**Task prompt**
When you reach the line containing "Calculated properties" in the records below, start copying exactly, and stop once you have copied the line containing "A: The atomic volume is 11.4 A^3/atom.".

*** Opening Material to process ***

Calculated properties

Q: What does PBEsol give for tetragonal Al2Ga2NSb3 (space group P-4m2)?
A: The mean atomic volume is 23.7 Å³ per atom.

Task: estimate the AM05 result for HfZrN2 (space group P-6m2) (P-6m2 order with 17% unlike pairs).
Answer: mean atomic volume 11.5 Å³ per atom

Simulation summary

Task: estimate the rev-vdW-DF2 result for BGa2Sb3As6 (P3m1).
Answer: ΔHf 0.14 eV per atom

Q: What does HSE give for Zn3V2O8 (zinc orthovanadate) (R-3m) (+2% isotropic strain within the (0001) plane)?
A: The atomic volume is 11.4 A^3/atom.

*** Closing Material to process ***
*** Opening Material to process ***

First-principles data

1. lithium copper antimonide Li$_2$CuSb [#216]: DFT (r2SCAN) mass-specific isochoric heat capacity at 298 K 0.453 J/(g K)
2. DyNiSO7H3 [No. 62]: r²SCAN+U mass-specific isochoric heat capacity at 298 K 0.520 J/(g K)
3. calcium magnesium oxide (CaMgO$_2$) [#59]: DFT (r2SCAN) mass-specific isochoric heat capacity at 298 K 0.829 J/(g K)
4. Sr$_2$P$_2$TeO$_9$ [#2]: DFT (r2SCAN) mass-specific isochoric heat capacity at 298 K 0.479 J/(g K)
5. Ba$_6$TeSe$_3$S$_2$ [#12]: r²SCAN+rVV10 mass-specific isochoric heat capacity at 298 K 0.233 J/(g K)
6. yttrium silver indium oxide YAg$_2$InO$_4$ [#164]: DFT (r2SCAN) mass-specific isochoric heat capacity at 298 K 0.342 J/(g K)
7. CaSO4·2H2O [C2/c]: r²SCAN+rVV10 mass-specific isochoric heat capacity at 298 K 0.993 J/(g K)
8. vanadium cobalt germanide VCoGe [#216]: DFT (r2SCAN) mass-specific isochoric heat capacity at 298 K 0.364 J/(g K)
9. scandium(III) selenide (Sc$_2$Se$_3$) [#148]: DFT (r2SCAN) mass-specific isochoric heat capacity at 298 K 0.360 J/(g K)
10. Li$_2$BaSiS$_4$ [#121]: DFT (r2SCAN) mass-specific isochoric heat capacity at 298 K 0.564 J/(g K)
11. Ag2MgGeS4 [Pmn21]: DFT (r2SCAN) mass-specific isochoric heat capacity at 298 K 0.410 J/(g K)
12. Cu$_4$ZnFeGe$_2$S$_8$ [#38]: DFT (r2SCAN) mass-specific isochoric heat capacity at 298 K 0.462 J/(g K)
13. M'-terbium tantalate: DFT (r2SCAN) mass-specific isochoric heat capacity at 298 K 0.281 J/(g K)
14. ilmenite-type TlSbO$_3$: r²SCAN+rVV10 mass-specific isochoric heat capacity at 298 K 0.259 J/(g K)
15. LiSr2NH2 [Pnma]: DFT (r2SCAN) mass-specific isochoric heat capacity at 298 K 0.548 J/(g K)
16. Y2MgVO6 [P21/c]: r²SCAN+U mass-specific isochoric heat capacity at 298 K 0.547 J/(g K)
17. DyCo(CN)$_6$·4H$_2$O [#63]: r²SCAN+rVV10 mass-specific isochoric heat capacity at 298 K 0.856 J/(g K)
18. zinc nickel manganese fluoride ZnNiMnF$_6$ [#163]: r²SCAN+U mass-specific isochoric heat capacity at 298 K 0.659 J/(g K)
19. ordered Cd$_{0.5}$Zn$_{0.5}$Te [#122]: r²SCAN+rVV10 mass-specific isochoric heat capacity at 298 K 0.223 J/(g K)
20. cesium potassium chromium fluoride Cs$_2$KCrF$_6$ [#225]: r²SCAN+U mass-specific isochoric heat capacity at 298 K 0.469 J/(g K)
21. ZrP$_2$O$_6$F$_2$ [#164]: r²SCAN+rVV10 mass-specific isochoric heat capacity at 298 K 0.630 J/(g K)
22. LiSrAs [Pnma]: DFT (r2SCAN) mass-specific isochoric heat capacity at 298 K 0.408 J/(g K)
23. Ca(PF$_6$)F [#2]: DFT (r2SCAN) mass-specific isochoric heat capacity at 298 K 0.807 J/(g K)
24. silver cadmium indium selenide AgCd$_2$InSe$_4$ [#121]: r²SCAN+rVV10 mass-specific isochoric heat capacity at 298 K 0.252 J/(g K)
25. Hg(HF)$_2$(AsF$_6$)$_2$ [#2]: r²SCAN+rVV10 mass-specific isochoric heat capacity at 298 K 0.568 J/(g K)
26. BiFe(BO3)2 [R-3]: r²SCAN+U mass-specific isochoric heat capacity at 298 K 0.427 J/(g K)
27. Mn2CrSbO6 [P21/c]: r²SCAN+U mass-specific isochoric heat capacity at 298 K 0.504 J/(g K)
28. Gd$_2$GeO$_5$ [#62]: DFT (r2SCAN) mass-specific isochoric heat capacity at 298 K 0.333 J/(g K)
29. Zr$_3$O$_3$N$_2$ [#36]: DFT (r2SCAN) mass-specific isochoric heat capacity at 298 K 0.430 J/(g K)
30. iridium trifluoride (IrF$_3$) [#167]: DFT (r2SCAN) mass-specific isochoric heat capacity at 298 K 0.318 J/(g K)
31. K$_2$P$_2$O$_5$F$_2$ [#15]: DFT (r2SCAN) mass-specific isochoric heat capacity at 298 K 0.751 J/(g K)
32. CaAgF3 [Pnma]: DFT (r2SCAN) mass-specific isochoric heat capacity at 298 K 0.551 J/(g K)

*** Closing Material to process ***

**Written solution**
Calculated properties

Q: What does PBEsol give for tetragonal Al2Ga2NSb3 (space group P-4m2)?
A: The mean atomic volume is 23.7 Å³ per atom.

Task: estimate the AM05 result for HfZrN2 (space group P-6m2) (P-6m2 order with 17% unlike pairs).
Answer: mean atomic volume 11.5 Å³ per atom

Simulation summary

Task: estimate the rev-vdW-DF2 result for BGa2Sb3As6 (P3m1).
Answer: ΔHf 0.14 eV per atom

Q: What does HSE give for Zn3V2O8 (zinc orthovanadate) (R-3m) (+2% isotropic strain within the (0001) plane)?
A: The atomic volume is 11.4 A^3/atom.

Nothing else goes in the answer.